ASSIGNED TASK:
Repeat the data that follows, keeping every character intact.

::::::

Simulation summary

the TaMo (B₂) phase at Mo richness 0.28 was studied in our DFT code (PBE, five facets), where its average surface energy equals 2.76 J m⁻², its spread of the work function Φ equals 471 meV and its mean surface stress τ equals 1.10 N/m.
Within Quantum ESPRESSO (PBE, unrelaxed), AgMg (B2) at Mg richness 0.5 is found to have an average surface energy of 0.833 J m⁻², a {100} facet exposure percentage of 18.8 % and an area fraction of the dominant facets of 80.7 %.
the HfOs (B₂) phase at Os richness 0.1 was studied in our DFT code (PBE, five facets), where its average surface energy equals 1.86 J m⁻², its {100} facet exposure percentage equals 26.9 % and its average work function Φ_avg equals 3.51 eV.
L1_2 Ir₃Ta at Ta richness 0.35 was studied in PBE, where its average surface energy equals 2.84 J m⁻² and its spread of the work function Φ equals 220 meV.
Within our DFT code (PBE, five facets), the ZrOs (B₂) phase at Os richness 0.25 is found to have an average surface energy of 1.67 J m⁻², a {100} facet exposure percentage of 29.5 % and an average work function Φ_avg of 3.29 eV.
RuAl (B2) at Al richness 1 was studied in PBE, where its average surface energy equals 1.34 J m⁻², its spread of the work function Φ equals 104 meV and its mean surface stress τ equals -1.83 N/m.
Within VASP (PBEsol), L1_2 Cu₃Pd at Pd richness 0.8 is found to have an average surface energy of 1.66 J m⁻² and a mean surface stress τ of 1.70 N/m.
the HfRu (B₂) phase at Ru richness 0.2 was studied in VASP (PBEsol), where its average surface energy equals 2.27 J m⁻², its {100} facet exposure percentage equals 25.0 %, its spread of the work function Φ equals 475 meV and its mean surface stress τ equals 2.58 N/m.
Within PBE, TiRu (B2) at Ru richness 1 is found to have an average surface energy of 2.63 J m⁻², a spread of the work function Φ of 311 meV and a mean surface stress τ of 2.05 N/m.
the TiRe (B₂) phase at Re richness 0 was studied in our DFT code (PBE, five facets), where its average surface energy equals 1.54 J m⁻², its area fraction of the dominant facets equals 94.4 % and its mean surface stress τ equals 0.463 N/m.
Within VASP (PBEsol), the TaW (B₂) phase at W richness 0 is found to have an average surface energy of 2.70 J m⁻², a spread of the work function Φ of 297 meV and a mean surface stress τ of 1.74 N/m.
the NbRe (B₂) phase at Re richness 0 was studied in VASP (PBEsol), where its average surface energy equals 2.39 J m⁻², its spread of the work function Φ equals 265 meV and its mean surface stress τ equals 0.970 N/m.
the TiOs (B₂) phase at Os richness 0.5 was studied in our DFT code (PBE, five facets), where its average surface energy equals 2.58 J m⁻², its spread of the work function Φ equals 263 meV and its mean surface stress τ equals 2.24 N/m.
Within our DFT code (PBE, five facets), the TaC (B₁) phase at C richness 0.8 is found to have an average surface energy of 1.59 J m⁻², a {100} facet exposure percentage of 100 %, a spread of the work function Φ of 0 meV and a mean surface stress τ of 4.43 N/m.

::::::

RESPONSE TO THIS TASK:
Simulation summary

the TaMo (B₂) phase at Mo richness 0.28 was studied in our DFT code (PBE, five facets), where its average surface energy equals 2.76 J m⁻², its spread of the work function Φ equals 471 meV and its mean surface stress τ equals 1.10 N/m.
Within Quantum ESPRESSO (PBE, unrelaxed), AgMg (B2) at Mg richness 0.5 is found to have an average surface energy of 0.833 J m⁻², a {100} facet exposure percentage of 18.8 % and an area fraction of the dominant facets of 80.7 %.
the HfOs (B₂) phase at Os richness 0.1 was studied in our DFT code (PBE, five facets), where its average surface energy equals 1.86 J m⁻², its {100} facet exposure percentage equals 26.9 % and its average work function Φ_avg equals 3.51 eV.
L1_2 Ir₃Ta at Ta richness 0.35 was studied in PBE, where its average surface energy equals 2.84 J m⁻² and its spread of the work function Φ equals 220 meV.
Within our DFT code (PBE, five facets), the ZrOs (B₂) phase at Os richness 0.25 is found to have an average surface energy of 1.67 J m⁻², a {100} facet exposure percentage of 29.5 % and an average work function Φ_avg of 3.29 eV.
RuAl (B2) at Al richness 1 was studied in PBE, where its average surface energy equals 1.34 J m⁻², its spread of the work function Φ equals 104 meV and its mean surface stress τ equals -1.83 N/m.
Within VASP (PBEsol), L1_2 Cu₃Pd at Pd richness 0.8 is found to have an average surface energy of 1.66 J m⁻² and a mean surface stress τ of 1.70 N/m.
the HfRu (B₂) phase at Ru richness 0.2 was studied in VASP (PBEsol), where its average surface energy equals 2.27 J m⁻², its {100} facet exposure percentage equals 25.0 %, its spread of the work function Φ equals 475 meV and its mean surface stress τ equals 2.58 N/m.
Within PBE, TiRu (B2) at Ru richness 1 is found to have an average surface energy of 2.63 J m⁻², a spread of the work function Φ of 311 meV and a mean surface stress τ of 2.05 N/m.
the TiRe (B₂) phase at Re richness 0 was studied in our DFT code (PBE, five facets), where its average surface energy equals 1.54 J m⁻², its area fraction of the dominant facets equals 94.4 % and its mean surface stress τ equals 0.463 N/m.
Within VASP (PBEsol), the TaW (B₂) phase at W richness 0 is found to have an average surface energy of 2.70 J m⁻², a spread of the work function Φ of 297 meV and a mean surface stress τ of 1.74 N/m.
the NbRe (B₂) phase at Re richness 0 was studied in VASP (PBEsol), where its average surface energy equals 2.39 J m⁻², its spread of the work function Φ equals 265 meV and its mean surface stress τ equals 0.970 N/m.
the TiOs (B₂) phase at Os richness 0.5 was studied in our DFT code (PBE, five facets), where its average surface energy equals 2.58 J m⁻², its spread of the work function Φ equals 263 meV and its mean surface stress τ equals 2.24 N/m.
Within our DFT code (PBE, five facets), the TaC (B₁) phase at C richness 0.8 is found to have an average surface energy of 1.59 J m⁻², a {100} facet exposure percentage of 100 %, a spread of the work function Φ of 0 meV and a mean surface stress τ of 4.43 N/m.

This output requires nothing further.